EXERCISE >>
The answer is to contain only the line containing "r²SCAN run on Pt2RuY3" and the lines after it through the last one, each reproduced exactly as it appears below.

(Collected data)
####################

First-principles data

r2SCAN+rVV10 run on ScCu2Bi2O4Se2 (I4/mmm) finished: interband ε2 (0.5 eV) = 15, interband ε2 (0.75 eV) = 9.8, interband ε2 (1 eV) = 0.69, interband ε2 (1.25 eV) = 0.44, interband ε2 (1.5 eV) = 0.74, interband ε2 (2 eV) = 1.1
r²SCAN run on Zn4AgLa2Ge3 (P-4m2) finished: interband ε2 (0.5 eV) = 42, interband ε2 (0.75 eV) = 29, interband ε2 (1 eV) = 35, interband ε2 (1.25 eV) = 27, interband ε2 (1.5 eV) = 26, interband ε2 (2 eV) = 24
r²SCAN run on Mg3Pd2In2 (R-3m) finished: interband ε2 (0.5 eV) = 40, interband ε2 (0.75 eV) = 24, interband ε2 (1 eV) = 22, interband ε2 (1.25 eV) = 24, interband ε2 (1.5 eV) = 16, interband ε2 (2 eV) = 20
r²SCAN run on Au4MgY5 (P4/mmm) finished: interband ε2 (3 eV) = 6.7, interband ε2 (5 eV) = 6.2
r²SCAN run on RhHfGe2 (Pbam) finished: interband ε2 (0.5 eV) = 70, interband ε2 (0.75 eV) = 39, interband ε2 (1 eV) = 35, interband ε2 (1.25 eV) = 28, interband ε2 (1.5 eV) = 21, interband ε2 (2 eV) = 19
r²SCAN run on SnAu6Ag (P-6m2) finished: interband ε2 (3 eV) = 7.6, interband ε2 (5 eV) = 4.9
r²SCAN run on Pt2RuY3 (Cmmm) finished: interband ε2 (3 eV) = 8.3, interband ε2 (5 eV) = 9.5
r²SCAN run on Al2AuRh (Amm2) finished: interband ε2 (3 eV) = 10, interband ε2 (5 eV) = 7.4
r²SCAN run on Ga2Mn2Mg (P4/mbm) finished: interband ε2 (0.5 eV) = 48, interband ε2 (0.75 eV) = 45, interband ε2 (1 eV) = 38, interband ε2 (1.25 eV) = 42, interband ε2 (1.5 eV) = 36, interband ε2 (2 eV) = 22
r2SCAN+rVV10 run on HfTe2 (P63mc) finished: interband ε2 (0.5 eV) = 0.02, interband ε2 (0.75 eV) = 0.15, interband ε2 (1 eV) = 6.6, interband ε2 (1.25 eV) = 12, interband ε2 (1.5 eV) = 28, interband ε2 (2 eV) = 11
r²SCAN run on Ga3Co2Sc (P6/mmm) finished: interband ε2 (0.5 eV) = 65, interband ε2 (0.75 eV) = 36, interband ε2 (1 eV) = 34, interband ε2 (1.25 eV) = 34, interband ε2 (1.5 eV) = 23, interband ε2 (2 eV) = 17
r2SCAN+rVV10 run on SnBa3O (Imma) finished: interband ε2 (0.5 eV) = 12, interband ε2 (0.75 eV) = 11, interband ε2 (1 eV) = 11, interband ε2 (1.25 eV) = 10, interband ε2 (1.5 eV) = 10, interband ε2 (2 eV) = 12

####################

REPLY >>
r²SCAN run on Pt2RuY3 (Cmmm) finished: interband ε2 (3 eV) = 8.3, interband ε2 (5 eV) = 9.5
r²SCAN run on Al2AuRh (Amm2) finished: interband ε2 (3 eV) = 10, interband ε2 (5 eV) = 7.4
r²SCAN run on Ga2Mn2Mg (P4/mbm) finished: interband ε2 (0.5 eV) = 48, interband ε2 (0.75 eV) = 45, interband ε2 (1 eV) = 38, interband ε2 (1.25 eV) = 42, interband ε2 (1.5 eV) = 36, interband ε2 (2 eV) = 22
r2SCAN+rVV10 run on HfTe2 (P63mc) finished: interband ε2 (0.5 eV) = 0.02, interband ε2 (0.75 eV) = 0.15, interband ε2 (1 eV) = 6.6, interband ε2 (1.25 eV) = 12, interband ε2 (1.5 eV) = 28, interband ε2 (2 eV) = 11
r²SCAN run on Ga3Co2Sc (P6/mmm) finished: interband ε2 (0.5 eV) = 65, interband ε2 (0.75 eV) = 36, interband ε2 (1 eV) = 34, interband ε2 (1.25 eV) = 34, interband ε2 (1.5 eV) = 23, interband ε2 (2 eV) = 17
r2SCAN+rVV10 run on SnBa3O (Imma) finished: interband ε2 (0.5 eV) = 12, interband ε2 (0.75 eV) = 11, interband ε2 (1 eV) = 11, interband ε2 (1.25 eV) = 10, interband ε2 (1.5 eV) = 10, interband ε2 (2 eV) = 12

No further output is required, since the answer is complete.